* [WHAT TO WORK ON] Below are records; how many of their lines hold the string "density"? Reply with nothing but the number.
━━━ DATA FOR THIS EXERCISE
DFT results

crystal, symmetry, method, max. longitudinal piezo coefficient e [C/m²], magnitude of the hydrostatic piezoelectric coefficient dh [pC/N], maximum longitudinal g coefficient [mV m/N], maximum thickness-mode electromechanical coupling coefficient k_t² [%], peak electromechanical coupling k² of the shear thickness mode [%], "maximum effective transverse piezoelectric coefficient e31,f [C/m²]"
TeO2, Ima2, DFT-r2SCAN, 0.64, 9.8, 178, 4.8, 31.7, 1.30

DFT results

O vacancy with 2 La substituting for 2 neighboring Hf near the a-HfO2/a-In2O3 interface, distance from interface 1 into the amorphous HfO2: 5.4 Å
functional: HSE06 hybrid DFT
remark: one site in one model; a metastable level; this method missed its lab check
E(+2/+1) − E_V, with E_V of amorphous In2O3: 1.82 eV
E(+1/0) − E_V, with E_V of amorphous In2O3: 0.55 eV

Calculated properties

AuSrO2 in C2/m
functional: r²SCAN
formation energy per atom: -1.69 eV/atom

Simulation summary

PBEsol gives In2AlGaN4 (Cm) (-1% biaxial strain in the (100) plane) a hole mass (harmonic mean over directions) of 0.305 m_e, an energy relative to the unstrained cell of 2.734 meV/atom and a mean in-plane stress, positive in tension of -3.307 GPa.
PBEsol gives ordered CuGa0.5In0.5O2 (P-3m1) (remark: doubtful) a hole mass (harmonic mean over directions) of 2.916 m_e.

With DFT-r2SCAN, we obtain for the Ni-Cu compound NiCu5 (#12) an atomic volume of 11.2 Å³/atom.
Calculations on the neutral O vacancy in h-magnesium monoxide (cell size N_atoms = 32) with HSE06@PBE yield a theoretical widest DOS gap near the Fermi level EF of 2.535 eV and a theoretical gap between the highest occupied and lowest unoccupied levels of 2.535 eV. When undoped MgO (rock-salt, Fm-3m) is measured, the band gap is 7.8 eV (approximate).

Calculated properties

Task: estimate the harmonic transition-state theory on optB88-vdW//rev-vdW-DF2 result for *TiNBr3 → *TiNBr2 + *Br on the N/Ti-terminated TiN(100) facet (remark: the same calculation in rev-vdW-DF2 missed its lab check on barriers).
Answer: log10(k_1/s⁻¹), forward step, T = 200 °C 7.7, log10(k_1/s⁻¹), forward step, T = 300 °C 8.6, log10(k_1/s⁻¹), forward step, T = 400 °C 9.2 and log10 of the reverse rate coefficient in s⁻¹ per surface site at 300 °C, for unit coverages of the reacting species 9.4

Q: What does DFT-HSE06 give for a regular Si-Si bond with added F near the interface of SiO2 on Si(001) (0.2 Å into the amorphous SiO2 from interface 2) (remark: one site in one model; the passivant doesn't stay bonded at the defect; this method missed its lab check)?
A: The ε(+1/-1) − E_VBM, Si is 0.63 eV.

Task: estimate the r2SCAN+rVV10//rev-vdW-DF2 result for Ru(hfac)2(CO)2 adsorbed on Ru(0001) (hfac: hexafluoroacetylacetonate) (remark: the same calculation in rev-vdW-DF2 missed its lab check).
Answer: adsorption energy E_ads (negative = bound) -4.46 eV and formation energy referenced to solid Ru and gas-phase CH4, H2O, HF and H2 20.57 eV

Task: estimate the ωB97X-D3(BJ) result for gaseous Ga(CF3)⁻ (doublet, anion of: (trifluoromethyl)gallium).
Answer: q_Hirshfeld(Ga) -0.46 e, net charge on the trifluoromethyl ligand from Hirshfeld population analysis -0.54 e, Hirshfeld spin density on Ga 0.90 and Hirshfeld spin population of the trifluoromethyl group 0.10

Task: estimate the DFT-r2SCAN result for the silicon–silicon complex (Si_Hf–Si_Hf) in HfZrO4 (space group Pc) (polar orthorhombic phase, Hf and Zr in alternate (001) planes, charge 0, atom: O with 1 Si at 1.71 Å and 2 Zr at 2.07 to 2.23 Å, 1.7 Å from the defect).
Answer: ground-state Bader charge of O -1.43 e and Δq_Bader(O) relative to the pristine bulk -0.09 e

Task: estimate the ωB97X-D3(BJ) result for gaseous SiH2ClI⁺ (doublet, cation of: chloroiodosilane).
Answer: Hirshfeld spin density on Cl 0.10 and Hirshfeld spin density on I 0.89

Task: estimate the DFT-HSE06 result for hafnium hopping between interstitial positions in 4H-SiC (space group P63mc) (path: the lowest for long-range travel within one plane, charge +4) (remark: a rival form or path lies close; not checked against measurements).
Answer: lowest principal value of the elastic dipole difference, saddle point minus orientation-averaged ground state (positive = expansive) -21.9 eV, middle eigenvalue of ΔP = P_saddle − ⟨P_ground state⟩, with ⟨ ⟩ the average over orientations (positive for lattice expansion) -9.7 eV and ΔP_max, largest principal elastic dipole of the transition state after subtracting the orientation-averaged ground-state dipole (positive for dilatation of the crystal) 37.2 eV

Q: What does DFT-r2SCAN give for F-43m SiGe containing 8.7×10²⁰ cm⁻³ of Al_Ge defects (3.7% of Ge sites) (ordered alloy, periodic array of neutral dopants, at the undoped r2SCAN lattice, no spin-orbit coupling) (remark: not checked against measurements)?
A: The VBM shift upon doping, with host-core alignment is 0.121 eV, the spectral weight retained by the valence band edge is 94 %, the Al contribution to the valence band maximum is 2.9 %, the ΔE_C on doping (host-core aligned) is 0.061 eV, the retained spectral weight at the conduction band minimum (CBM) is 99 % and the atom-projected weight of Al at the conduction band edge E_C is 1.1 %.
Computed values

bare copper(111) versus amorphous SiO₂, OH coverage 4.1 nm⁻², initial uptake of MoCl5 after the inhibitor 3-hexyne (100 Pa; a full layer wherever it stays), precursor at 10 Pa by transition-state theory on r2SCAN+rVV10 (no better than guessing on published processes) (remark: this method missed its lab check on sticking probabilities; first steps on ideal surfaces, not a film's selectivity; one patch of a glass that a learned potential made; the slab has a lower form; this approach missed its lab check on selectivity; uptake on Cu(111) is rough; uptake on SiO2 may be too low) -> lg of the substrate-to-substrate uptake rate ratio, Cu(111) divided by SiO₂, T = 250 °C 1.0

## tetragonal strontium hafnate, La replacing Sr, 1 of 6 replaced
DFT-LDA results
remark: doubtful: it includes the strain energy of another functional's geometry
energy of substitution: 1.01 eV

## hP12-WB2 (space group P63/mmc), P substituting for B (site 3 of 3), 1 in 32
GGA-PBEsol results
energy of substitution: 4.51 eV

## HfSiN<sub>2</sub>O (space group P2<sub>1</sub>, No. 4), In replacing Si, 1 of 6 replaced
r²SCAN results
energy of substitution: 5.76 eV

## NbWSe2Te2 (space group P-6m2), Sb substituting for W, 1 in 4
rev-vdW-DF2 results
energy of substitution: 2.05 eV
━━━━━━
* [OUTPUT FOR THIS TASK] 2